> Work instructions:
Lines from the beginning of the data below through the one containing "-0.125 | 0.488 |" are to be printed exactly as they appear.

[Collected data entries]
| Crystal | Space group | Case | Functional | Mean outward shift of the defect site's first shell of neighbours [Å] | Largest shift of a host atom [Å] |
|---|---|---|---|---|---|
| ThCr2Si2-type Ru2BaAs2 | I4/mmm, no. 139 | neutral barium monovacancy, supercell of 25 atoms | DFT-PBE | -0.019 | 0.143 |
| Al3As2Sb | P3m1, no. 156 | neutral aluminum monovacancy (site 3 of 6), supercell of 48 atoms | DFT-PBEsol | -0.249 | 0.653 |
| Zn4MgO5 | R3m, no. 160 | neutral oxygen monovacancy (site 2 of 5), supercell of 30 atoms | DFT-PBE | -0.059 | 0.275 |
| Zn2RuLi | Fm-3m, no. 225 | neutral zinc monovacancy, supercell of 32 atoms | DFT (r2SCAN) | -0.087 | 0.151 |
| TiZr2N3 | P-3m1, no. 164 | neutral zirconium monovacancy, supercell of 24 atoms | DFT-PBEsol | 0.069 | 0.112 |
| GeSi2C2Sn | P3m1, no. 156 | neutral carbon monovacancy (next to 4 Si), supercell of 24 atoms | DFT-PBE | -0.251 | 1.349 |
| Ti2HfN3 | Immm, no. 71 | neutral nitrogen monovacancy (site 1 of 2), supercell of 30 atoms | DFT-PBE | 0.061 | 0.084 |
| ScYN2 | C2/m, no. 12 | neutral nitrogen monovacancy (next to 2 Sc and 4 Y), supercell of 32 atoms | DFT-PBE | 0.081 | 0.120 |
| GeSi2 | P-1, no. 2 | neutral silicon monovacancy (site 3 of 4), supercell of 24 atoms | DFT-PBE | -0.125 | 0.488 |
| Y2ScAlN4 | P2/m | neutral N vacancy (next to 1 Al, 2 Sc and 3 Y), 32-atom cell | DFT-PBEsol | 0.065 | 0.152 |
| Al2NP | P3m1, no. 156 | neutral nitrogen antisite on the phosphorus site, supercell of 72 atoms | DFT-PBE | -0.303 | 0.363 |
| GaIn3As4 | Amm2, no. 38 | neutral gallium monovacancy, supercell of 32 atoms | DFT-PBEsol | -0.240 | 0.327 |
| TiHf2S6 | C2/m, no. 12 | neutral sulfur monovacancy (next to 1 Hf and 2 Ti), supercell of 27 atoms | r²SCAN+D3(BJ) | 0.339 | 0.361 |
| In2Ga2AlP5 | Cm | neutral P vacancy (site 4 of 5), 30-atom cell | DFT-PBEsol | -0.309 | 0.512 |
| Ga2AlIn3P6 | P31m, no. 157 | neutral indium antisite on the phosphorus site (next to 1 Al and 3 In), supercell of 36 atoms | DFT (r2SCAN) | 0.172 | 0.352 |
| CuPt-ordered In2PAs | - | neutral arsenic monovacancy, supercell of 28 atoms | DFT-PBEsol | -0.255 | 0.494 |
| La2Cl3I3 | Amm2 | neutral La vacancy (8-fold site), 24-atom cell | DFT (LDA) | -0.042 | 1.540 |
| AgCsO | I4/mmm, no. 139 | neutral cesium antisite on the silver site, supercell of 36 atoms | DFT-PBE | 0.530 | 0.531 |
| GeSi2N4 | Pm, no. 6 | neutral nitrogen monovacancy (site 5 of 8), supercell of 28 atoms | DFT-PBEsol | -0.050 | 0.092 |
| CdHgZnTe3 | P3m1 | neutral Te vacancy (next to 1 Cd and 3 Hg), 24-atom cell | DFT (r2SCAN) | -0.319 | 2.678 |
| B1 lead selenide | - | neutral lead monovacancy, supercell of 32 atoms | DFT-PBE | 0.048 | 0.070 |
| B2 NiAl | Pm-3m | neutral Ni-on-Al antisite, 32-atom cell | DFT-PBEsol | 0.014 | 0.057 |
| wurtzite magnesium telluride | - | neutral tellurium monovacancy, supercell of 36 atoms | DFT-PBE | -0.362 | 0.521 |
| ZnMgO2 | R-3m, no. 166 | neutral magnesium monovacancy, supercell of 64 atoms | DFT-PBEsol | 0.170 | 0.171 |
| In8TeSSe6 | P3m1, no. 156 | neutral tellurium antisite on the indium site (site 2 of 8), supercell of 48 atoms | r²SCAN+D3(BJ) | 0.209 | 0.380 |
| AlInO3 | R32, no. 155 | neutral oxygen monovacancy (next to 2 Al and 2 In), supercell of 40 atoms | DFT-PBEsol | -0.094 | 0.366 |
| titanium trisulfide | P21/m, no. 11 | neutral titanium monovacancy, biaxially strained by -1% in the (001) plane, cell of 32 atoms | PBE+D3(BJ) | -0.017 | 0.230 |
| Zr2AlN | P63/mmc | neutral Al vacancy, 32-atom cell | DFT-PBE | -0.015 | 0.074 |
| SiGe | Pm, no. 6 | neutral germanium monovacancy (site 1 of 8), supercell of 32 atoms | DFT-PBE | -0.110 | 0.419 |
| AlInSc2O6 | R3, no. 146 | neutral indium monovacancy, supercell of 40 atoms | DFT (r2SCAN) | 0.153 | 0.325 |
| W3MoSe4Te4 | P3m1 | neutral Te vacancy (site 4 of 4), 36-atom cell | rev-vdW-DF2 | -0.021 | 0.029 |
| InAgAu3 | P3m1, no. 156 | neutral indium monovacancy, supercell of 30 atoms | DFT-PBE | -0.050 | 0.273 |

> Output below:
| Crystal | Space group | Case | Functional | Mean outward shift of the defect site's first shell of neighbours [Å] | Largest shift of a host atom [Å] |
|---|---|---|---|---|---|
| ThCr2Si2-type Ru2BaAs2 | I4/mmm, no. 139 | neutral barium monovacancy, supercell of 25 atoms | DFT-PBE | -0.019 | 0.143 |
| Al3As2Sb | P3m1, no. 156 | neutral aluminum monovacancy (site 3 of 6), supercell of 48 atoms | DFT-PBEsol | -0.249 | 0.653 |
| Zn4MgO5 | R3m, no. 160 | neutral oxygen monovacancy (site 2 of 5), supercell of 30 atoms | DFT-PBE | -0.059 | 0.275 |
| Zn2RuLi | Fm-3m, no. 225 | neutral zinc monovacancy, supercell of 32 atoms | DFT (r2SCAN) | -0.087 | 0.151 |
| TiZr2N3 | P-3m1, no. 164 | neutral zirconium monovacancy, supercell of 24 atoms | DFT-PBEsol | 0.069 | 0.112 |
| GeSi2C2Sn | P3m1, no. 156 | neutral carbon monovacancy (next to 4 Si), supercell of 24 atoms | DFT-PBE | -0.251 | 1.349 |
| Ti2HfN3 | Immm, no. 71 | neutral nitrogen monovacancy (site 1 of 2), supercell of 30 atoms | DFT-PBE | 0.061 | 0.084 |
| ScYN2 | C2/m, no. 12 | neutral nitrogen monovacancy (next to 2 Sc and 4 Y), supercell of 32 atoms | DFT-PBE | 0.081 | 0.120 |
| GeSi2 | P-1, no. 2 | neutral silicon monovacancy (site 3 of 4), supercell of 24 atoms | DFT-PBE | -0.125 | 0.488 |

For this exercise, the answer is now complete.